Please read the records below and return each line holding the string "minus".

[Stored data entries]

__________________________________________________

Estimated by a model fitted to DFT

Formula  Functional  Remark  Result
PbO(001)/Pt(001) interface  estimated r2SCAN+rVV10  this method failed a lab check: a work of adhesion's change between two substrates  interfacial cleavage energy 1.4 J/m2
cubic CdSe(110)/cubic RbCl(100)  estimated r2SCAN+rVV10  -  work of separation (WoS) 0.2 J/m2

The following values are all machine-learning estimates of the named functional's results, rather than calculations or measurements. Some random noise has been added.

Modelling Ru substituting for Si adjacent to Sr substituting for Si in zincblende SiGe (No. 216, an ordered alloy) with ML-hybrid DFT (HSE06), one finds that the binding energy (positive if they attract) (between neutral defects) is 0.6 eV.
For the complex formed when interstitial chromium joins the vacancy-centred TeV cluster in Si, the ML-hybrid DFT (HSE06) trap binding energy (last interstitial only, all species neutral, positive if trapped) is 3.12 eV.
For reference, the ML-hybrid DFT (HSE06) binding energy (energy cost of separating the pair) for neutral pair from neutral constituents for a complex of an interstitial oxygen atom and an interstitial niobium atom in germanium is 0.6 eV.
According to ML-hybrid DFT (HSE06), the binding energy (positive if they attract) (between neutral defects) for B on Si's site next to Li on Si's site in zinc-blende SiGe (F-43m, an ordered alloy) equals 0.8 eV.
System: Se on Ge's site next to interstitial Pt in zinc-blende SiGe (F-43m, an ordered alloy); functional: ML-hybrid DFT (HSE06); binding energy (positive if they attract) (between neutral defects): 1.4 eV.
For reference, the ML-hybrid DFT (HSE06) overall binding energy for a cluster of one As and two Te substituted next to a vacancy in diamond cubic Si (Fd-3m) (remark: all defects neutral) is 7.1 eV.
Going by ML-hybrid DFT (HSE06), the Eb (neutral pair from neutral constituents, isolated defects minus complex) for a Ta–Na defect pair (Ta(i)–Na(i)) in diamond-cubic germanium (No. 227) should be 0.86 eV.
With the ML-hybrid DFT (HSE06) functional, the binding energy of the complex (neutral pair from neutral constituents, > 0 is attractive) for a pair made of antimony at a substitutional site and an interstitial sodium atom in Si works out to 0.39 eV.
Turning to the $\mathrm{Al_{i}}$–$\mathrm{Zn_{i}}$ pair in Si (silicon), the ML-hybrid DFT (HSE06) binding energy (positive = bound) for neutral defects amounts to about 0.8 eV.
Property: pair binding energy for neutral defects (positive means attraction); system: Hf on Ge's site next to Mn on Si's site in zinc-blende SiGe (F-43m, an ordered alloy); ML-hybrid DFT (HSE06) value: about 1.2 eV.
Estimates for ideal, clean interfaces

estimated r2SCAN+rVV10 predicts that a Hf₂S(101̄0)/LuPO₄(100) junction (remark: this method failed a lab check: work of separation) has a separation work of 1.04 J m-2. estimated r2SCAN+rVV10 predicts that a PtTe(0001)/Sr₂NI(0001) junction (remark: this method failed a lab check: work of separation) has a separation work of 0.25 J m-2. estimated r2SCAN+rVV10 gives Fddd TiSi2(010) on Fm-3m Al(110) a separation work of 2.37 J m-2. estimated r2SCAN+rVV10 predicts that a ZrMo₂(111)/CoSn₂(110) junction has a separation work of 4.28 J m-2. estimated r2SCAN+rVV10 gives a PrCd(110)/Ti₂O₃(011̄2) junction a separation work of 1.66 J m-2. estimated r2SCAN+rVV10 predicts that a LaPd₃(110)/LuNiSb(110) junction (remark: this method failed a lab check: work of separation) has a separation work of 2.98 J m-2. estimated r2SCAN+rVV10 predicts that Pm-3m YZn(100) on Cmc21 Y3GaO6(110) (remark: this method failed a lab check: work of separation) has a separation work of 1.54 J m-2. estimated r2SCAN+rVV10 gives a NiMnSb(110)/CuAl₂(110) junction a separation work of 2.19 J m-2. estimated r2SCAN+rVV10 gives an IrGe₄(0001)/TiRe(100) junction a separation work of 4.48 J m-2. estimated r2SCAN+rVV10 gives P4/nmm ZrS(001) on Pnma SrRuO3(010) a separation work of 2.31 J m-2. estimated r2SCAN+rVV10 predicts that Cmcm ZrSi2(021) on Pm-3m HfRu(110) has a separation work of 3.64 J m-2. estimated r2SCAN+rVV10 gives a LaNi₂(110)/YbHg(110) junction a separation work of 2.37 J m-2. estimated r2SCAN+rVV10 predicts that Cmcm YGe(001) on P63/mcm Zr5Si3(10-10) has a separation work of 2.69 J m-2. estimated r2SCAN+rVV10 gives Pa-3 MgSe2(110) on F-43m BP(110) a separation work of 1.09 J m-2. estimated r2SCAN+rVV10 gives Cmcm Zr3AlN(001) on P6/mmm NbB2(10-11) a separation work of 3.29 J m-2. estimated r2SCAN+rVV10 gives a MnAl(201)/cubic ZnS(110) junction (remark: this method failed a lab check: work of separation) a separation work of 1.22 J m-2.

Machine-learning estimates, not calculations

Within ML-r2SCAN+rVV10, FeNi3 (111) [Pm-3m] on TlAgTe (001) [Pnma] (remark: this method failed a lab check: work of separation) is found to have an interfacial work of separation of 1.75 J m-2. PdSi (011) [Pnma] on CaS (100) [Fm-3m] was studied in ML-r2SCAN+rVV10 (remark: this method failed a lab check: work of separation), where its interfacial work of separation equals 0.73 J m-2. Within ML-r2SCAN+rVV10, Fd-3m C(110) on R-3c Al2O3(01-12) is found to have an interfacial work of separation of 1.15 J m-2. CuGaS2 (101) [I-42d] on Si (110) [Fd-3m] was studied in ML-r2SCAN+rVV10, where its interfacial work of separation equals 1.54 J m-2. TaAs2 (20-1) [C2/m] on TiAl3 (001) [I4/mmm] was studied in ML-r2SCAN+rVV10, where its interfacial work of separation equals 2.9 J m-2. Within ML-r2SCAN+rVV10, LuRh2 (111) [Fd-3m] on LaMg2 (100) [Fd-3m] is found to have an interfacial work of separation of 3.48 J m-2. Within ML-r2SCAN+rVV10, YbHg (111) [Pm-3m] on V (110) [Im-3m] is found to have an interfacial work of separation of 2.48 J m-2. Within ML-r2SCAN+rVV10, WC (11-20) [P-6m2] on Ho (10-10) [P63/mmc] is found to have an interfacial work of separation of 3.69 J m-2. LaCuO3 (01-12) [R-3c] on InS (100) [Pnnm] was studied in ML-r2SCAN+rVV10 (remark: this method failed a lab check: work of separation), where its interfacial work of separation equals 1.25 J m-2. Within ML-r2SCAN+rVV10, NiAl(110) on C(0001) (graphite structure) (remark: this method failed its lab check) is found to have an interfacial work of separation of 0.27 J m-2. Within ML-r2SCAN+rVV10, La(001) on Mo2C(101) (ζ-Fe2N structure) (remark: this method has passed no lab check, and failed one on pairs that react) is found to have an interfacial work of separation of 3.3 J m-2. Within ML-r2SCAN+rVV10, Im-3m Ir3Ge7(110) on Fm-3m Al(100) is found to have an interfacial work of separation of 2.38 J m-2.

Surrogate-model predictions

tetragonal PdHg(111) with a rock-salt NbN(100) overlayer
functional: surrogate r2SCAN+rVV10
work of separation per unit area: 1.76 J/m2

cubic ZrC(100) with a hexagonal Zr(0001) overlayer
functional: surrogate r2SCAN+rVV10
work of separation per unit area: 3 J/m2

Al3Sc(111) bonded to SrO-terminated SrTiO3(001) (cubic perovskite structure)
functional: surrogate r2SCAN+rVV10
remark: this method failed a lab check: a work of adhesion's change between two substrates
interface separation energy: 0.89 J/m2

Rh(111) bonded to HfSi(210) (FeB structure)
functional: surrogate r2SCAN+rVV10
remark: this method has passed no lab check, and failed one on pairs that react
interface separation energy: 4.6 J/m2

NiAl(110) bonded to Co-terminated CoSi(111) (FeSi structure)
functional: surrogate r2SCAN+rVV10
remark: this method has passed no lab check, and failed one on pairs that react
interface separation energy: 3 J/m2

hexagonal Tm(0001) with an orthorhombic Ir3Si4(100) overlayer
functional: surrogate r2SCAN+rVV10
work of separation per unit area: 3.93 J/m2

cubic PbS(111) with an A15 Nb3Au(111) overlayer
functional: surrogate r2SCAN+rVV10
remark: this method failed a lab check: work of separation
work of separation per unit area: 2.45 J/m2

orthorhombic MoP2(021) with a tetragonal Ta2Ni(101) overlayer
functional: surrogate r2SCAN+rVV10
work of separation per unit area: 3.65 J/m2

monoclinic PbTi3O7(001) with a fcc Cu(100) overlayer
functional: surrogate r2SCAN+rVV10
remark: this method failed a lab check: work of separation
work of separation per unit area: 1.12 J/m2

hexagonal MoTe2(0001) with a cubic HoTl(111) overlayer
functional: surrogate r2SCAN+rVV10
remark: this method failed a lab check: work of separation
work of separation per unit area: 0.96 J/m2

tetragonal VNi3(001) with a cubic BaMoO3(100) overlayer
functional: surrogate r2SCAN+rVV10
work of separation per unit area: 3.22 J/m2

body-centered cubic Na(110) with a cubic ScAs(100) overlayer
functional: surrogate r2SCAN+rVV10
work of separation per unit area: 0.76 J/m2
Machine-learning estimates, not calculations

When Pm-3m Ti3AlN(110) on Fm-3m SrSe(100) is calculated with ML-r2SCAN+rVV10 (remark: this method failed a lab check: work of separation), the work of separation is 1.2 J/m².
We ran ML-r2SCAN+rVV10 on P-31m Ta2N(0001) on Pm-3m HoTl(111) and found that its work of separation is 3.4 J/m².
When a Nb₂GaC(0001)/Ru₅Si₃(110) junction is calculated with ML-r2SCAN+rVV10, the work of separation is 5.3 J/m².
When a cubic CdSe(100)/BaMg₂P₂(101̄1) junction is calculated with ML-r2SCAN+rVV10, the work of separation is 1 J/m².
When a SiSe₂(100)/CdP₂(100) junction is calculated with ML-r2SCAN+rVV10, the work of separation is 0.2 J/m².
We ran ML-r2SCAN+rVV10 on a film of Mg(0001) on wolframite-type InTaO₄(010) (remark: this method failed a lab check: a work of adhesion's change between two substrates) and found that its work of separation is 1.8 J/m².
When a film of Ni(001) on tugarinovite-type MoO₂(010) is calculated with ML-r2SCAN+rVV10 (remark: this method has passed no lab check, and failed one on pairs that react), the work of separation is 2.2 J/m².
We ran ML-r2SCAN+rVV10 on a β-Co(100)/MnAl(001) junction and found that its work of separation is 4.5 J/m².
These calculated values have been blurred a little, so none is exact.

We consider In for Si in plane 3 (site 4, with 4 Si as neighbours) at a contact of amorphous Ti0.50Si0.50 on Si, sample 3, for which the approximate r²SCAN (VASP, relaxed, spin orbit: False) ΔSBH for electrons is about 0.36 eV.
The value we adopt for the approximate r²SCAN+rVV10 with HSE06 band edges hole barrier from RbSmO2 into NaBr of R-3m RbSmO2(0001) on Fm-3m NaBr(100) (remark: 4f levels left out) is 4.29 eV.
Result for Al on Si's site next to interstitial Ni in diamond cubic Si (Fd-3m), approximate HSE level, transition level ε(0/−) measured down from the CBM: 0.09 eV.
Estimated transition level ε(+/−) measured from the VBM for S on O's site next to interstitial N in monoclinic HfO2 (P21/c) (remark: S_O–N_i(+1) can rearrange into a lower defect; S_O–N_i(-1) can rearrange into a lower defect; S_O–N_i can rearrange into a lower defect; a level of S_O–N_i may be missing) (approximate r²SCAN): 2.19 eV.
With exchange and correlation described by approximate r²SCAN, the upper bound to the energy barrier for migration in three dimensions for interstitial vanadium diffusion in AlN (+2 charge state, unpaired electrons: 3) (remark: r2SCAN's barrier changed by +0.47 eV from the smaller supercell to the larger, so it may not be converged in the cell's size) is 3.08 eV.
The approximate r²SCAN (VASP, relaxed) functional places the E_seg (bulk → site) for a-Co0.50Si0.50/Si interface model 3 with P_Si in plane 4 (site 1, 4 Si in the first shell) at about -0.72 eV.
Applied to silver(100) deposited on silver phosphate (110) (remark: this method failed a lab check: a barrier's change between two metals on one substrate), approximate r²SCAN+rVV10 with HSE06 band edges gives the ΦBp as 1.0 eV.
The approximate HSE data give the E_bind (Nb(Hf)^- + O(i)^2- -> (Nb(Hf)-O(i))^3-, > 0 is attractive) for the niobium–oxygen complex (Nb(Hf)–O(i)) in baddeleyite-type HfO2 (remark: the host may rearrange around Nb_Hf–O_i(-3)) as -0.43 eV.
The approximate HSE number for the E_bind (neutral defects, > 0 is attractive) of Au on Si's site next to B on Si's site in diamond cubic Si (Fd-3m) is 0.20 eV.
With approximate r²SCAN+rVV10 with HSE06 band edges, the hole barrier from MoSi2N4 into Mg(OH)2 for 1L-magnesium hydroxide/1L-MoSi2N4 (remark: this method failed a lab check: barrier for holes) is about -0.19 eV.
Approximate r²SCAN (VASP, relaxed) | Ga for Si in plane 1 (site 1, with 2 Ge and 2 Si as neighbours) at a contact of amorphous Ti0.50(Si,Ge)0.50 on Si0.5Ge0.5, sample 11 | E_seg (bulk → site) | about -0.3 eV
Checked the approximate HSE06 + SOC electron barrier from In0.9375Al0.0625As0.875Sb0.125 into GaSb for the In0.9375Al0.0625As0.875Sb0.125–gallium antimonide heterointerface on GaSb(001) and got about 0.84 eV.
For vacancy-assisted diffusion of substitutional calcium on magnesium sites in MgO (-2 charge state), we find the approximate HSE three-dimensional migration energy to be 2.37 eV.
Note on 1L-boron nitride/1L-gallium selenide: electron barrier from GaSe into BN with approximate r²SCAN+rVV10 with HSE06 band edges is 2.45 eV.
Evaluating the transition level ε(−/2−) measured from the VBM for S on N's site next to a vacancy of B in BN (F-43m) with approximate HSE gives about 3.06 eV.
For the upper bound to the energy barrier for migration in three dimensions of Ti migration by the interstitial mechanism in YF3 (Pnma, orthorhombic, charge +4), approximate r²SCAN yields 1.51 eV.

Machine-learning estimates, not calculations

{"formula": "HfZrO4", "sg": "Pc", "case": "Li replacing a Zr atom paired with an extra, interstitial Co atom, an ordered alloy", "xc": "ML-predicted HSE06", "binding energy (positive if they attract) (between neutral defects) [eV]": 6.83}
{"formula": "3C-SiC", "case": "Mn_Si with a neighbouring V_Si, q = +2", "xc": "ML-predicted r2SCAN", "long-range migration barrier [eV]": 5.55}
{"formula": "wurtzite ZnO", "sg": "P63mc", "case": "complex of the Sn_Zn substitutional defect and substitutional S on the O site at nearest-neighbour separation", "xc": "estimated HSE06", "binding energy of the +1 complex [eV]": -0.08}
{"formula": "In0.5Ga0.5As, with In and Ga in alternate (001) planes (the real alloy is mostly random)", "case": "zirconium substituting for gallium paired with a carbon atom at an interstitial site", "xc": "surrogate HSE06", "binding energy (positive if they attract) (between neutral defects) [eV]": 0.42}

Wherever a method is named below, the value is a machine-learned estimate of what it would give, not a calculation or measurement. Some random noise has been added.

ML-predicted r2SCAN meta-GGA segregation energy (final minus initial energy as the dopant leaves the semiconductor interior for the best interface site) for an interstitial C atom at the buried interface of Pd-covered Si (001) (remark: an idealized interface): -2.14 eV.
We report the ML-predicted r2SCAN meta-GGA work of separation (relaxed, with the impurity staying on whichever surface gives the lower energy) for the La (111)/Hf-terminated HfB2 (0001) junction incorporating 9.2e14 atoms/cm² of Si (remark: not checked against measurements) as 3.20 J m-2.
If ML-predicted HSE06 hybrid DFT is used for a C–Sr defect pair (C_i–Sr_Ca) in CaF2 (Fm-3m), the resulting association energy (isolated defects minus complex) for neutral defects is 0.6 eV.
Method: ML-predicted r2SCAN meta-GGA; property: segregation energy per dopant atom; structure: one Ga atom in place of a host Si atom at the buried interface of ZrW2-covered Si (001) (remark: an idealized interface); value: -1.5 eV.
The short answer is that the ML-predicted r2SCAN+rVV10 relaxed film-substrate work of separation for Pt (001)/LiNbO3 (11-20) with Zr at an areal density of 13.5 nm^-2 between film and substrate (remark: this method failed a lab check: a work of adhesion's change between two substrates) is 4.0 J m-2.
We report the ML-predicted HSE06 hybrid DFT interstitial detachment energy (cost of moving the added interstitial far from the cluster, all species neutral) for Ag at an interstitial site trapped by a cluster of three P substituted next to a vacancy in diamond-cubic Ge (Fd-3m) as 4.0 eV.
The relaxed separation work (lower of the values for leaving the impurity on the film or on the substrate) that ML-predicted r2SCAN+rVV10 assigns to the Ta (110)/β-gallia-structured Al2O3 (100) junction incorporating S at a coverage of 0.56 ML (remark: this method failed a lab check: a work of adhesion's change between two substrates) is about 0.3 J m-2.
The ML-predicted r2SCAN meta-GGA prediction for the dopant segregation energy of Ta3Au on Si (110) with interstitial Sc at the interface (remark: an idealized interface) is -3.9 eV.
The ML-predicted r2SCAN meta-GGA functional places the interfacial dopant segregation energy for substitutional As on the Si site at the buried interface of Be-covered SiGe (001) (remark: an idealized interface) at -0.9 eV.
The ML-predicted r2SCAN meta-GGA functional places the interface segregation energy (referenced to the dopant inside the semiconductor, negative if the best interface site attracts it) for the VGe2 (CrSi2 type)/Si (110) heterointerface hosting the Mn interstitial (remark: an idealized interface) at -1.95 eV.
Note that the ML-predicted r2SCAN meta-GGA relaxed adhesion energy (work per area to split the interface, minimized over which surface keeps the impurity) for the Au (111)/LaGaO3 (010) interface with 2/3 ML of P (remark: not checked against measurements) is 0.5 J m-2.
For the B-on-Si substitution at the boundary between Si (111) and a film of Y (hcp) (remark: an idealized interface), the interface segregation energy expected from ML-predicted r2SCAN meta-GGA is -1.13 eV.
Based on ML-predicted r2SCAN+rVV10, the relaxed work of separation (cost per unit area of detaching the film, with the impurity on the more favourable face) for the Ni (001)/SrF2 (111) interface after the addition of S at a coverage of 0.75 ML (remark: this method failed a lab check: a work of adhesion's change between two substrates) is estimated at about 0.48 J m-2.
The entry for a pair made of Pt at an interstitial site and Cl at an interstitial site in cubic SZn records the ML-predicted HSE06 hybrid DFT binding energy of the complex (neutral pair from neutral constituents, positive if bound) as about 2.83 eV.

__________________________________________________

● **OUTPUT OF THE TASK**
Going by ML-hybrid DFT (HSE06), the Eb (neutral pair from neutral constituents, isolated defects minus complex) for a Ta–Na defect pair (Ta(i)–Na(i)) in diamond-cubic germanium (No. 227) should be 0.86 eV.
ML-predicted r2SCAN meta-GGA segregation energy (final minus initial energy as the dopant leaves the semiconductor interior for the best interface site) for an interstitial C atom at the buried interface of Pd-covered Si (001) (remark: an idealized interface): -2.14 eV.
If ML-predicted HSE06 hybrid DFT is used for a C–Sr defect pair (C_i–Sr_Ca) in CaF2 (Fm-3m), the resulting association energy (isolated defects minus complex) for neutral defects is 0.6 eV.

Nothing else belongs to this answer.